__TASK DIRECTIONS__.
Filter the listing below for "zone" and report every line that has it.

__THE DATA__.

____

Calculated properties

At the r²SCAN level, HgCdSTe (R3m) ((0001) biaxial strain, ε = -2%) shows a cell volume per atom of 29.8 Å3/atom.
At the PET-MAD-S 1.6 (machine-learned potential) level, Rb₂LiCdF₆ (Fm3̄m) shows a lowest zone-center optical phonon frequency (negative if imaginary) of 90.78 cm^-1.
According to PBEsol+DMFT, MnFe₄Pt₃ (Pm) ((001) biaxial strain, ε = +1%) has a calculated band gap Eg of 0.00 eV.
At the MACE-MPA-0 (machine-learned potential) level, SmLiO2 (R-3m) (remark: without LO-TO splitting) shows a highest optical phonon frequency at Γ of 792 cm^-1.
At the PET-OMAD-S (machine-learned potential) level, Al5SiS4 (I4/m) shows a formation energy from the elements of -0.55 eV atom⁻¹.
According to MACE-MPA-0 (machine-learned potential), HfTiPd₂Ge₄ (P4mm) has a shear modulus (VRH average) of 58.28 GPa, a Young's modulus (Voigt–Reuss–Hill average) of 151.4 GPa, a single-crystal elastic constant C11 of 187.4 GPa, a single-crystal elastic constant C12 of 117.8 GPa, a single-crystal elastic constant C13 of 91.86 GPa and a single-crystal elastic constant C33 of 160.4 GPa.
According to r²SCAN, TaMoAuAl5 (Pmm2) has a formation energy from the elements of -0.34 eV atom⁻¹.
At the MACE-MPA-0 (machine-learned potential) level, Ni₂Au₃CuSn₆ (P3̄1m) ((0001) biaxial strain, ε = +1%) shows a cell volume per atom of 21.0 Å3/atom.
According to GGA-PBEsol, CuAl3 (P63/mmc) has a spectral reflectance at 589 nm of 89.01 %, a 589 nm refractive index of 1.159, a k at 589 nm of 6.125, a 193 nm refractive index of 0.449 and a k at 193 nm of 2.099.
At the rVV10 level, Kr (Fm-3m) (at 8 GPa) shows a calculated lowest direct band-gap energy E_dir of 7.425 eV. Experiment gives Kr (solid, Fm-3m) at ambient pressure a band gap of 11.6 eV (single crystal).
According to SOGGA11, W₂CrMn (Fm3̄m) (same cell size and shape as V₂CrMn) has a bulk elastic modulus of 365 GPa.
According to HSE, Cs₂NiTeO₆ (P3̄m1) (P = 4 GPa) has a (V − V0)/V0 of -10.03 %.
According to MS2, MnAu2Sn (Fm-3m) (+0.75% uniaxial strain along [111]) has a calculated band gap Eg of 0.00 eV.
According to r²SCAN, Pt₅CuAl₄ (P4/mmm) has a cell volume per atom of 14.2 Å3/atom.
At the PET-MAD-S 1.6 (machine-learned potential) level, Hg₂InGa₄ (C2/m) shows a lowest zone-center optical phonon frequency (negative if imaginary) of 17.36 cm^-1.
According to MACE-MPA-0 (machine-learned potential), Mn₃Co₂ (C2/c) has a shear modulus (VRH average) of 95.68 GPa, a Young's modulus (Voigt–Reuss–Hill average) of 244.6 GPa, a Poisson's ratio (Hill) of 0.278, a longitudinal acoustic velocity (polycrystalline average) of 5.918 km s⁻¹, a polycrystalline transverse sound velocity of 3.281 km s⁻¹ and a θD from elastic constants of 495.9 K.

____

__WRITTEN REPLY__.
At the PET-MAD-S 1.6 (machine-learned potential) level, Rb₂LiCdF₆ (Fm3̄m) shows a lowest zone-center optical phonon frequency (negative if imaginary) of 90.78 cm^-1.
At the PET-MAD-S 1.6 (machine-learned potential) level, Hg₂InGa₄ (C2/m) shows a lowest zone-center optical phonon frequency (negative if imaginary) of 17.36 cm^-1.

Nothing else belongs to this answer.